--- Task goal ---
Look through the lines below and extract each one that contains "Fermi".

Task input Start Marker

La₂AlSbO₇ (space group C2/m) (calculated at 300 K) was studied in ML-DFT-r2SCAN, where its ω at 90% κph accumulation equals 243 cm^-1. CaRh₂Si₂ (space group I4/mmm) was studied in ML-DFT-r2SCAN, where its interband contribution to ε2 at 1.5 eV equals 19.1. Ba2SeF2 (space group Fddd) was studied in ML-r2SCAN+rVV10 shifted to the HSE06 gap, where its birefringence value (Δn) at λ = 589 nm equals 0.063. Within ML-r2SCAN+rVV10, Ca₈La₈Al₅Sb₅Te₂ (space group P4̄m2) is found to have an interband contribution to ε2 at 1 eV of 15.3.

ordered Hg₀.₅Mg₀.₅Te [No. 115] (for T = 300 K) was studied in ML-r²SCAN+rVV10, where its median free path (heat carriers) equals 15.6 nm.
Estimates from a network trained on simulations for possibly hypothetical materials (not first-principles results)

The Pb–Ga exchange defect in AlPb2Ga2 (#139) (charge: 0) was studied in ML-DFT (r2SCAN), where its E_f (close antisite pair) equals 0.57 eV. Within ML-DFT (r2SCAN), a (021)-oriented Zr5As13Os9S10 surface (#65) is found to have a surface energy σ of 1.12 J/m^2. SrSn3Te4 (#65) was studied in ML-r2SCAN+rVV10, where its ΔE_f equals -0.68 eV per atom. Within ML-DFT (r2SCAN), a neutral vacant N site in FeSi17N24 (#6) (μ_N at the N-rich limit) is found to have a defect formation enthalpy ΔH_f of 2.20 eV. Sc2CdIn2Mo2O13 (#2) was studied in ML-hybrid DFT (HSE06), where its predicted electronic band gap equals 3.64 eV. Ba4InGa7Te16 (I422) was studied in ML-r2SCAN+rVV10, where its hole effective mass m_h* equals 0.73 m0. Within ML-r2SCAN+rVV10, Eu2YZrAl3 (#15) is found to have a predicted electronic band gap of 0.00 eV. O on P's site in IrPTe (Pbca) was studied in ML-hybrid DFT (HSE06) (remark: further charges may be stable), where its (1+/0) charge transition level above the VBM equals 0.99 eV.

* Co (0001) in contact with LaInO3 (010): ML-r2SCAN+rVV10 (remark: this method failed a lab check) separation work 2.4 J/m²
* Pb (111) in contact with ScPO4 (100): ML-r2SCAN+rVV10 (remark: this method failed a lab check) separation work 0.4 J/m²
* Ru (0001) in contact with PbWO4 (001): ML-r2SCAN+rVV10 (remark: this method failed a lab check) separation work 1.1 J/m²
* Rh (001) in contact with TaN-terminated Ta2N (−12−11): ML-r2SCAN+rVV10 (remark: this method failed a lab check) separation work 5.3 J/m²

crystal & method & remark & predicted Tauc gap [eV] \\
\hline
non-crystalline germanium titanium tantalum oxide (Ge$_{0.54}$Ti$_{0.42}$Ta$_{0.04}$O$_{2.02}$) & ML-r2SCAN with HSE06's shift & a learned potential made the glass; this method failed a lab check & 4.5 \\
non-crystalline magnesium boron silicon oxide (Mg$_{0.46}$B$_{0.38}$Si$_{0.16}$O$_{1.35}$) & ML-r2SCAN with HSE06's shift & a learned potential made the glass; this method failed a lab check & 6.3 \\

{"compound": "amorphous S0.82As0.18", "method": "an ML model of a learned potential", "mass density ρ_m [g/cm³]": 2.40}
{"compound": "BaGa2O4", "space_group": "I-42d", "method": "ML-r²SCAN", "effective mass of holes [m_e]": 7.1}
{"compound": "Zn2FeSb3O11", "space_group": "P-1", "method": "ML-r2SCAN+U", "effective mass of holes [m_e]": 6.8}
{"compound": "NaCo7F16", "space_group": "Pmm2", "method": "ML-r2SCAN+U", "estimated E_gap [eV]": 1.67}
{"compound": "amorphous Hf0.79Y0.12Si0.09Ox", "method": "ML-r2SCAN+rVV10", "remark": "a learned potential made the glass", "modulus of elasticity [GPa]": 139}
{"compound": "Ag(100)/ZnSnP2(110) stack, coincidence cell 4", "method": "ML-r2SCAN+rVV10 with HSE06 band edges", "remark": "this method failed a lab check", "n-type SBH [eV]": 0.97}
{"compound": "SrIrSn3", "space_group": "I4mm", "method": "ML-r²SCAN", "electrical resistivity at 300 K [μΩ-cm]": 29.0}
{"compound": "amorphous Ni74Pb16B10", "method": "ML-r²SCAN", "remark": "a learned potential made the glass", "material density [g/cm³]": 9.77}
{"compound": "Li2Ca3CdHgP4", "space_group": "P63/m", "method": "ML-HSE06", "estimated E_gap [eV]": 1.52}
{"compound": "HgSe", "space_group": "P3221", "system": "hydrogen in an interstitial position", "method": "an ML model of the study of a defect (r2SCAN, against HSE06's band edges)", "remark": "further charges may be stable", "formation energy of the defect with the Fermi level at mid-gap, under growth conditions that favour it [eV]": 1.15}
{"compound": "Be7SiN6", "space_group": "C222", "system": "native nitrogen interstitial, under the most favorable growth conditions for the defect", "method": "ML-r2SCAN+rVV10 with HSE06 band edges", "remark": "further charges may be stable", "defect formation energy with E_F halfway between the VBM and CBM [eV]": 5.78}
{"compound": "Sc6Au5", "space_group": "Immm", "method": "ML-r²SCAN", "estimated E_gap [eV]": 0.00}
{"compound": "KPd2As2", "space_group": "I4/mmm", "method": "ML-r²SCAN", "electrical resistivity at 300 K [μΩ-cm]": 34.5}
{"compound": "Pb5Ac2Se8", "space_group": "Cc", "method": "ML-r2SCAN+rVV10", "shear elastic modulus [GPa]": 22.0}
{"compound": "TiAl(101) in contact with BaSO4(001)", "method": "ML-r2SCAN+rVV10 with HSE06 band edges", "n-type SBH [eV]": 3.00}
{"compound": "Ca3B2N4", "space_group": "Pnnm", "system": "silicon-on-nitrogen substitution", "method": "ML-r2SCAN with HSE06 band edges", "remark": "further charges may be stable", "ε(-1/0) − E_v [eV]": 1.97}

Estimates from a network trained on simulations for known or invented materials (not calculations):

With ML-r2SCAN, we obtain for the (001) surface of KRa15Sr7GdAs16 in P1 a surface energy per unit area of 0.42 J/m². Calculations on C14H12BF2NO2 (310) in Cc with ML-r2SCAN+rVV10 yield a surface energy per unit area of 0.15 J/m².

# Approximate values from a learned model for real and hypothetical materials (not calculations)

crystal	space group	theory	remark	result
Pnma SrV₂O₆(001)/Cmc2₁ Bi₂SiO₅(110) interface	-	ML-r²SCAN+rVV10	this method failed a lab check	interfacial work of separation 0.83 J/m^2
crystalline ReSb/amorphous HfO₂ gate stack, interfacial oxygen 2 nm⁻²	-	ML-r2SCAN	a learned potential made the glass	unrelaxed W_sep 1.15 J/m^2
Ba₂CaCuRh₂F₁₄	C2/c	ML-r²SCAN+U and HSE06	-	low-frequency dielectric constant 7.9
KTaO3/LaAl0.75In0.25O3 on KTaO3(001)	-	an ML model of a dielectric-dependent hybrid with spin–orbit coupling	this method failed a lab check	conduction-band offset (second layer minus the first layer) 2.52 eV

Estimates, from a fitted model

For each compound: ML-estimated band gap [electron volts]; ML-estimated low-frequency dielectric constant
Cl$_6$HfRb$_2$ is 5.3 7.3
HgPd2Br4 is 1.9 9.9
N$_2$H$_8$Pd$_{0.8}$Pt$_{0.2}$Cl$_4$ is 2.3 4.75
CeOSe is 1.6 18.4
Cd$_3$Te$_4$Tl$_2$ is 1.3 22.1
Al0.93Ga0.07Sb0.44As0.56 is 1.6 11.4
In1.94Bi0.06O3 [R-3c] is 3.4 14.6
In$_2$Na$_6$SeTe$_5$ is 2.0 10.6
Cs$_{0.04}$Rb$_{2.96}$N is 1.0 9.0
Al10Cd3S18 is 3.9 8.6
Co2Te3IO9 is 3.1 10.5
Zn0.98Bi0.02O is 3.2 9.0
Cl$_9$GaLiRb$_5$ is 5.9 5.9
Co$_3$K$_2$La$_8$S$_{22}$Sb$_4$ is 1.2 20.8
AlCsTe$_2$ is 2.8 7.6
Cu$_2$O$_4$Ru is 0.56 14.5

Estimates, from a fitted model

ReCuP: ML-estimated lattice contribution to the thermal conductivity = 4.15 W/m·K
Cu3AuSe2: ML-estimated lattice contribution to the thermal conductivity = 0.76 W/m·K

sodium protactinium phosphide (NaPaP$_2$) (R$\bar{3}$m, rhombohedral) by ML-hybrid DFT (HSE06) → predicted band gap 1.90 eV
a-Si$_{0.96}$Mg$_{0.04}$O$_{1.31}$N$_{0.44}$ by ML-hybrid DFT (HSE06) (remark: a learned potential made the glass) → predicted gap with tail states 4.77 eV
amorphous Ti33Ge28B27Sb12 oxide by ML-r2SCAN with HSE06's shift (remark: a learned potential made the glass; this method failed a lab check) → predicted Tauc gap 4.41 eV
monolayer ZrNCl on Cu(111) by ML-r2SCAN+rVV10 → unrelaxed work of separation 0.37 J/m²
calcium nickel aluminum phosphide (Ca$_2$NiAlP$_2$) (Pmc2$_1$, orthorhombic) by ML-DFT (r2SCAN) → bulk modulus 75 GPa
AgIn3Ca2Te2 (P-4m2), (114) surface by ML-DFT (r2SCAN) → adsorption energy of F by r2SCAN -1.84 eV
U$_2$AsN$_2$ (P$\bar{3}$m1, trigonal) by ML-DFT (r2SCAN) → plasma frequency 1.04 eV
C16H32CoN6O14 (P-1) by ML-r2SCAN+rVV10 → hole mass 26.5 m_e
La$_5$Zn$_2$Ga$_5$ intermetallic (C2/m, monoclinic), (100) facet by ML-DFT (r2SCAN) → surface energy 0.93 J/m2
a-Se$_{63}$Ge$_{17}$Ag$_{10}$Ga$_{10}$ by ML-DFT (r2SCAN) (remark: a learned potential made the glass) → static dielectric constant 12.9
orthorhombic Ge$_2$ON$_2$(100)/perovskite LaRhO$_3$(110) interface, lattice match 2 by ML-r2SCAN+rVV10 with HSE06 band edges → valence offset (film less substrate) -1.45 eV
Y(0001)–single-layer SnS interface by ML-r2SCAN+rVV10 → unrelaxed work of separation 4.32 J/m²
Cu7Hg3Sb5Se2S12 (C2/c) by ML-DFT (r2SCAN) → shear modulus 21.7 GPa
amorphous Pt$_{35}$Ni$_{31}$Al$_{24}$P$_{10}$ alloy by ML-DFT (r2SCAN) (remark: a learned potential made the glass; the modulus is about 15% above a fully relaxed glass's) → Young's modulus 115 GPa
cesium lutetium zinc sulfide (CsLuZnS$_3$) (Cmcm, orthorhombic) by ML-r2SCAN+rVV10 → bulk modulus 34.8 GPa
interface between Tl(0001) and baddeleyite-structured HfO$_2$($\bar{1}$11) by ML-r2SCAN+rVV10 with HSE06 band edges → electron barrier 1.45 eV
In$_2$Te$_2$S (I4$_1$md, tetragonal), Te vacancy defect by ML-r2SCAN+rVV10 with HSE06 band edges (remark: further charges may be stable) → transition level above valence band (0/-1) 1.62 eV
barium bismuth oxide (BaBi$_2$O$_4$) (C2/m, monoclinic), La on the Ba site by ML-hybrid DFT (HSE06) (remark: further charges may be stable) → transition level above valence band (+1/0) 3.72 eV
Be$_2$NI(10$\bar{1}$1) surface (R$\bar{3}$m, rhombohedral), from the bulk band edges by ML-DFT (r2SCAN) → ionization potential 5.52 eV
Ni4RuGa5 (P4/mmm), neutral Ru vacancy, Ru-rich by ML-DFT (r2SCAN) → formation energy 0.44 eV
β-TeO$_3$(01$\bar{1}$2)/orthorhombic Ca$_2$Ge(100) interface by ML-r2SCAN+rVV10 with HSE06 band edges → valence offset (film less substrate) -2.97 eV
Er$_8$Al$_3$Ga$_6$Co$_4$ intermetallic (P4/mmm, tetragonal), (111) facet by ML-DFT (r2SCAN) → adsorption energy of O by r2SCAN -2.92 eV
Cd3Si on amorphous ZrO2 by ML-DFT (r2SCAN) (remark: a learned potential made the glass; this method failed a lab check) → effective work function 3.95 eV
palladium triphosphide (PdP$_3$) (C2/m, monoclinic) by ML-DFT (r2SCAN) → predicted band gap 0.00 eV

Crystal	Space group	System	Theory	Remark	(+/0) donor level above the valence band [eV]
molybdenum diselenide (MoSe2)	P6_3/mmc	Re incorporated on the Mo sublattice (Re(Mo))	ML-r²SCAN+rVV10 with HSE06 band edges	further charges may be stable	1.03
ScInClO2F	P1	Se incorporated on the Cl sublattice (Se(Cl))	ML-HSE	further charges may be stable	1.90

Predictions of a model fitted to DFT for possibly hypothetical materials (not simulated directly):

[ML-TASK] AsLiSe4Zn (I-4): predicted Eg = 1.8 eV
[ML-r2SCAN+rVV10 with HSE06 band edges] β-MoTe2(001) on a h-YInO3(10-10) substrate (remark: this method failed a lab check): barrier height ΦBn = 1.9 eV
[ML-r2SCAN+rVV10] bismuth (R-3m), S as a dilute alloying solute: solution energy referenced to the solute's elemental chemical potential = 0.3 eV
[ML-r2SCAN with HSE06 band edges] GaN(10-10) covered by Nb5Si3 (remark: this method failed a lab check): barrier height ΦBn = 0.9 eV
[ML-r2SCAN+rVV10] YScS2 (R-3m), (11-23) surface: surface energy γ = 1.0 J/m²
[ML-r²SCAN] ZrSc5Ta15Ga12Pt4 (Pmmm): heat of formation = -0.5 eV atom⁻¹
[ML-r2SCAN+D3] calcium-antimony glass (25 at.% Ca and 75 at.% Sb) (remark: a learned potential made the glass): formation energy = -0.6 eV atom⁻¹
[ML-r2SCAN on a learned potential's paths] NbRuTa6 (I4/mmm), migration of the Ru interstitial, path: the easiest: migration barrier Em = 0.6 eV
[ML-r²SCAN] Ba2Pd6GeB (R-3m): room-temperature resistivity = 47 μΩ·cm
[ML-r²SCAN] Si0.59La0.41O1.79 glass (remark: a learned potential made the glass): zero-frequency dielectric constant = 12
[ML-r2SCAN+rVV10] Pd(001)/NiSi2(110) (fluorite structure) (remark: this method failed a lab check): separation work = 4.3 J/m²
[ML-r2SCAN+rVV10] R-3m Sb(0001) on P42/mbc PdSe(001) (remark: this method failed a lab check): ideal work of separation (W_sep) = 0.9 J/m²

# Predictions of a model fitted to DFT for materials that may not exist

ML-r²SCAN with HSE06 band edges predicts that the Mo_V defect in Mg2V2O7 (magnesium pyrovanadate) [#14] (growth conditions most conducive to defect formation) (remark: further charges may be stable) has a formation energy with the Fermi level at midgap of -0.44 eV.

ML-r²SCAN gives the W5Si3–Si(111) interface, with S segregated at the interface an interface energy E_int of 1.14 J/m^2.

ML-r²SCAN with hybrid band edges gives the amorphous Ti0.7Ga0.3O1.85/SiGe3 heterojunction (remark: a learned potential made the glass; this method failed a lab check) a conduction band offset (insulator relative to the semiconductor) of 0.91 eV.

ML-r²SCAN+rVV10 gives a ScSb2(100) slab [#62] a surface energy per unit area of 0.83 J/m^2.

ML-r²SCAN+rVV10 gives Rb5Ga5Sn2Ge3As10 [#9] (temperature: 300) an isotopically pure average lattice thermal conductivity at 300 K (r2SCAN, BTE) of 0.90 W/(m K).

ML-r²SCAN predicts that ZrFe4Pd3Pt3 [#121] has a plasma frequency of 3.65 eV.

ML-r²SCAN+U gives Ac4U2FeBO13 [#14] a shear modulus G of 53 GPa.

ML-HSE06 gives the Si_Ga defect in GaN (gallium nitride) [#186] (remark: further charges may be stable) a charge-state transition level (1+/0) referenced to the VBM of 3.19 eV.

ML-r²SCAN+rVV10 and PBEsol+U gives Si2GeSbS6 [P1] a static k value of 14.0.

ML-HSE06 gives Cd(VO)2(AsO4)2 [#14] a predicted bandgap of 3.52 eV.

ML-r²SCAN+rVV10 with HSE06 band edges predicts that Sb on Sn's site in Cd2SnSiAs4 [I-4] (remark: further charges may be stable) has a charge-state transition level (1+/0) referenced to the VBM of 0.89 eV.

ML-r²SCAN with HSE06 band edges gives the VNi3–Si(111) interface, with In segregated at the interface (remark: this method failed a lab check) an n-type barrier height of 0.57 eV.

ML estimates for known or invented materials

ML-r2SCAN meta-GGA run on amorphous Fe0.86Co0.08Zr0.06 (remark: a learned potential made the glass) finished: density = 7.7 g/cm³
ML-r2SCAN+rVV10 run on amorphous Sn0.59Al0.41O1.79 (remark: a learned potential made the glass) finished: density = 5.5 g/cm³
ML-r2SCAN+rVV10 run on amorphous Si53La32Ti15 oxide (remark: a learned potential made the glass) finished: density = 4.0 g/cm³
ML-r2SCAN+rVV10 run on amorphous Si88P6B3Y3 oxide (remark: a learned potential made the glass) finished: density = 2.3 g/cm³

Estimates, from a fitted model

# ML-estimated elastic stiffness constant C13 [GPa]; ML-estimated thermal conductivity [W/(m K)]; ML-estimated melting temperature [K]; ML-estimated Debye temperature [K]; ML-estimated volume per atom [Å³ per atom]
ErNb5P2 = 120 12.7 2290 368 17.2
Fe2O = 110 10.8 1463 356 11.0
In0.98Al0.02 = 36 67 393 115 26
K6CaSn4O8 = 14 1.31 1048 253 21
CdBrF (P4/nmm) = 28 1.62 950 200 20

Surrogate-model predictions for real and hypothetical materials:

Compound, Space group, Case, Method, Result
Ca4TbO10Ga3, "Cmce, #64", -, ML-r2SCAN meta-GGA, sum of IR intensities 12203 km/mol
Ba7CaCu4Te12, Cm, at 300 K, ML-r2SCAN+rVV10, median group velocity of heat-carrying phonons 1.51 km/s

# Approximate values from a learned model for real and hypothetical materials (not first-principles results)

K₂BaSrSi₃As₃ (space group P1) was studied in ML-r²SCAN+rVV10 shifted to the HSE06 gap, where its direct optical absorption coefficient α at λ = 589 nm equals 13.2 per μm.

Within ML-r²SCAN shifted to the HSE06 gap, Cu₂BaF₈ (copper barium fluoride) (space group P2₁/c) is found to have a direct optical absorption coefficient α at λ = 589 nm of 0.0 per μm.

C₁₃H₁₃F₃Ag₂O₄Ge (space group P1̄) was studied in ML-r²SCAN+rVV10 shifted to the HSE06 gap, where its direct optical absorption coefficient α at λ = 589 nm equals 0.0 per μm.

Within ML-r²SCAN+rVV10 shifted to the HSE06 gap, Ta3ICl12F2 (space group I4/m) is found to have a direct optical absorption coefficient α at λ = 589 nm of 0.0 per μm.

Machine-learning estimates:

ML-r2SCAN gives gold indium silicide (Au4In3Si) (No. 166) a formation energy of -0.08 eV per atom.
ML-r2SCAN predicts that a neutral magnesium-site vacancy in barium magnesium phosphide (BaMg2P2) (No. 139) (at the Mg-rich extreme) has a formation energy of 3.36 eV.
ML-r2SCAN gives Y3Mg3PdSn2 intermetallic (No. 189) a shear modulus of 44.0 GPa.
ML-r2SCAN with HSE06 band edges gives LaPt2 in contact with GaN(0001) (remark: this method failed a lab check) an electron barrier of 1.08 eV.
ML-r2SCAN gives Ta2Hf2CN3 (No. 166) a shear modulus of 175 GPa.
ML-HSE06 predicts that a (001) slab of rubidium iron feldspar (FeRbSi3O8) (from the bulk band edges) has an ionization potential of 7.64 eV.
an ML model of a dielectric-dependent hybrid+SOC predicts that the BaTiO3/BaSn0.5Ge0.5O3 heterojunction, strained to YInO3 (001) (remark: this method failed a lab check) has an electron barrier from the first layer into the second of -1.51 eV.
ML-HSE06+SOC predicts that the In0.25Al0.75As0.125P0.875/AlGaP (56.25% Al) heterojunction, strained to GaAs0.125P0.875 (001) (remark: this method failed a lab check) has an electron barrier from the first layer into the second of 0.15 eV.
ML-RPBE predicts that a (20-21) slab of PdSn intermetallic (No. 194) has a surface energy of 0.76 J/m².
ML-r2SCAN+rVV10 predicts that Ho8SiGe3Sb4 (No. 166) has a plasma frequency of 2.41 eV.
ML-r2SCAN+U gives NiAl4O7 (Cmc21) (remark: without LO-TO splitting) a highest zone-center phonon frequency of 954 cm⁻¹.
ML-r2SCAN predicts that a Co electrode on a-SiO2 (remark: a learned potential made the glass; this method failed a lab check) has an effective work function of 4.24 eV.
ML-r2SCAN predicts that lithium dichromate (No. 15) has a bulk modulus of 30.4 GPa.
ML-r2SCAN gives the strontium carbonate (101) surface (No. 62) (from the bulk band edges) an ionization potential of 5.82 eV.
ML-r2SCAN+rVV10 gives C17H13N3O6 (No. 2) a hole mass of 9.4 m_e.
ML-r2SCAN gives Mo3Gd3P4O22 (No. 1) an estimated band gap of 0.54 eV.
ML-r2SCAN+rVV10 with HSE06 band edges gives monolayer PbI2 on Ag(100) (remark: this method failed a lab check) an electron barrier of -0.25 eV.
ML-r2SCAN+rVV10 predicts that lead-germanium-selenium-sulfur glass (35 at.% Pb, 6 at.% Ge, 44 at.% Se and 15 at.% S) (remark: a learned potential made the glass) has a Young's modulus of 21.6 GPa.
an ML model of a dielectric-dependent hybrid+SOC gives the AgSbO3/Ba0.5Sr0.5Hf0.25Ti0.75O3 heterojunction, strained to SrTiO3 (001) (remark: this method failed a lab check) a hole barrier from the first layer into the second of 0.51 eV.
ML-r2SCAN predicts that ThPd3Au4 intermetallic (No. 99) has a bulk modulus of 147 GPa.
ML-HSE06 gives actinium cobalt oxide (Ac2CoO4) (No. 139) an electronic permittivity of 4.51.
ML-r2SCAN gives NbCu3Al intermetallic (No. 11) a bulk modulus of 162 GPa.
ML-r2SCAN+rVV10 gives Fm-3m NaF(100) on P63/mmc GaSe(0001) (remark: this method failed a lab check) a work of separation of 0.22 J/m².
ML-r2SCAN+rVV10 predicts that ML SnSe2 contacted by Ta(111) has a unrelaxed work of separation of 7.43 J/m².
ML estimates for known or invented materials (not simulated directly).

1. CaY2BeO5 (Pna21): ML-r²SCAN formation enthalpy -3.5 eV per atom
2. As2Ba3BrI2Pu (P4/mmm, no. 123): ML-r2SCAN+rVV10 Drude plasma energy ħΩ_p 0.8 eV
3. Ba3Lu2WO9 (P-3m1): ML-r²SCAN hole effective mass 2.0 m_0
4. Ag2AlMgTe4 (I-4, no. 82): ML-HSE06 predicted E_g 0.0 eV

Estimates, from a fitted model

Columns: ML-estimated bulk modulus [GPa]; ML-estimated Debye temperature [K]; ML-estimated volume per atom [Å^3]
Pd1 Pt2 = 258 260 14.90
Ag7 Fe1 Se5 = 57 160 21.0
I1 S1 Sb3 = 26.2 160 31.5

# Predictions of a model fitted to DFT

KLi2LaFeC6N12 (Cc) | ML-hybrid DFT (HSE06) | estimated energy gap: 4.49 eV
MgGeN2(010)/BaCu4S3(010) junction | ML-r2SCAN+rVV10 with HSE06 band edges | valence-band edge of MgGeN2 above that of BaCu4S3: -1.71 eV
Al3Fe2Co2Cu6 (Pm) | ML-rev-vdW-DF2 | E_form: -0.12 eV per atom
NiCu6Zn17 (Immm), (101) surface | ML-RPBE | CO adsorption energy using the revised PBE functional of Hammer, Hansen and Nørskov: -0.90 eV
YZr3CoOs (P21/m) | ML-r2SCAN+rVV10 | K0: 105 GPa
Ca3CoGa3 (C2/m) | ML-DFT (r2SCAN) | plasma frequency ωp: 2.23 eV
zircon-type TmCrO4 (118) | ML-DFT (r2SCAN) | γ_surf: 0.79 J m-2
Th2ZrO6 (100) (C2/c), from the bulk band edges | ML-DFT (r2SCAN) | ionization potential (IP): 5.81 eV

Task input End Marker

--- Reply ---
{"compound": "HgSe", "space_group": "P3221", "system": "hydrogen in an interstitial position", "method": "an ML model of the study of a defect (r2SCAN, against HSE06's band edges)", "remark": "further charges may be stable", "formation energy of the defect with the Fermi level at mid-gap, under growth conditions that favour it [eV]": 1.15}
ML-r²SCAN with HSE06 band edges predicts that the Mo_V defect in Mg2V2O7 (magnesium pyrovanadate) [#14] (growth conditions most conducive to defect formation) (remark: further charges may be stable) has a formation energy with the Fermi level at midgap of -0.44 eV.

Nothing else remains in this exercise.